→ **WHAT THE TASK REQUIRES**:
Transcribe the following entries word for word. End with the line where "EuSbO4 & P2/c" appears.

→ **SOURCE DATA**:

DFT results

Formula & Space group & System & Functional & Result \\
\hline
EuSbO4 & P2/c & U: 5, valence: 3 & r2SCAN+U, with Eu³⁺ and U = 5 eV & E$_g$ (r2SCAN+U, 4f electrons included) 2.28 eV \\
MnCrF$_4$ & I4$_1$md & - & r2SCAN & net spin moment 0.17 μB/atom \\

→ **ANSWER AREA**:
DFT results

Formula & Space group & System & Functional & Result \\
\hline
EuSbO4 & P2/c & U: 5, valence: 3 & r2SCAN+U, with Eu³⁺ and U = 5 eV & E$_g$ (r2SCAN+U, 4f electrons included) 2.28 eV \\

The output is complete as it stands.